→ Task to carry out: Could you copy, word for word, only the lines from the one containing "Li2W5S12 & P2" through the last line of the records below, both included?

• • • • •

Simulation summary

Compound & Space group & Case & Functional & Remark & Change in net magnetic moment per vacancy [Bohr magnetons] \\
\hline
Er2RhSi2B & Fddd & neutral V_Er & r2SCAN+rVV10 & 4f moments left out & 0.00 \\
CuNiMn2S4 & I-42m & neutral Cu vacancy & r²SCAN & - & -1 \\
SrCuScS3 & Cmcm & neutral V_S & r²SCAN & - & 0.00 \\
B2 CoAl & Pm-3m & neutral Co vacancy & r²SCAN & - & 1.66 \\
Tl2Mg10Cd4InAlSe16 & Pm & neutral V_Cd & r²SCAN & - & 0.00 \\
PaPt8 & I4/mmm & neutral V_Pt & r²SCAN & - & 0.00 \\
Ca2Ge3O8 & C2/m & neutral V_O & r²SCAN & - & 0.00 \\
W3Re2C4 & P63/mmc & neutral C vacancy & r²SCAN & - & 0.00 \\
SrPb2Bi & Cmcm & neutral Bi vacancy & r2SCAN+rVV10 & - & 0.00 \\
Ba5Ge2N6 & C2/c & neutral V_Ba & r2SCAN+rVV10 & - & 0.00 \\
Ca4Ge2S3 & P-3m1 & neutral V_S & r2SCAN+rVV10 & - & 0.00 \\
Cu2Ni2VW3O16 & P2 & neutral O vacancy & r²SCAN & - & 0.92 \\
La2CuAu3 & Imm2 & neutral V_Cu & r²SCAN & - & 0.00 \\
SnAs2O7 & P21/c & neutral V_O & r²SCAN & - & 0.00 \\
Tm15Co20Ni13 & F-43m & neutral Ni vacancy & r²SCAN & 4f moments left out & -0.32 \\
BeHf4Zr2Cl12 & P-1 & neutral V_Cl & r2SCAN+rVV10 & - & 1 \\
BaAc2Te4 & I-42d & neutral Te vacancy & r2SCAN+rVV10 & - & 0.00 \\
grossite monocalcium dialuminate & - & neutral V_Al & r²SCAN & - & 1 \\
Ba4Sr4Zn4TaW3O24 & P-43m & neutral O vacancy & r²SCAN & - & 0.00 \\
As2Te2Se & R-3m & neutral Te vacancy & r2SCAN+rVV10 & - & 0.00 \\
Ta29AsN50 & Cm & neutral V_N & r²SCAN & - & 0.00 \\
SrGeTeO6 & P312 & neutral V_O & r²SCAN & - & 0.00 \\
Tm16BiTe26 & C2/m & neutral V_Te & r2SCAN+rVV10 & 4f moments left out & 0.00 \\
indium(III) borate & R32 & neutral V_O & r²SCAN & - & 0.00 \\
Ni5Pd7 & C2/m & neutral V_Ni & r²SCAN & - & -0.68 \\
Li2Sr2AgAsTe2 & P63/mmc & neutral V_Te & r2SCAN+rVV10 & - & 0.00 \\
LuHfN2 & R-3m & neutral V_N & GGA-PBEsol & - & 0.00 \\
half-Heusler ZrNiBi & - & neutral V_Zr & r²SCAN & - & 0.00 \\
Cu3Au-type MnPt3 & - & neutral V_Mn & r²SCAN & - & -5.17 \\
Li2W5S12 & P2 & neutral W vacancy & r2SCAN+rVV10 & - & 0.00 \\
MgMnW3N5 & P63mc & neutral N vacancy & r²SCAN & - & 0.05 \\
CsCdAs & P63/mmc & neutral Cd vacancy & r²SCAN & - & 0.00 \\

• • • • •

→ Answer space:
Li2W5S12 & P2 & neutral W vacancy & r2SCAN+rVV10 & - & 0.00 \\
MgMnW3N5 & P63mc & neutral N vacancy & r²SCAN & - & 0.05 \\
CsCdAs & P63/mmc & neutral Cd vacancy & r²SCAN & - & 0.00 \\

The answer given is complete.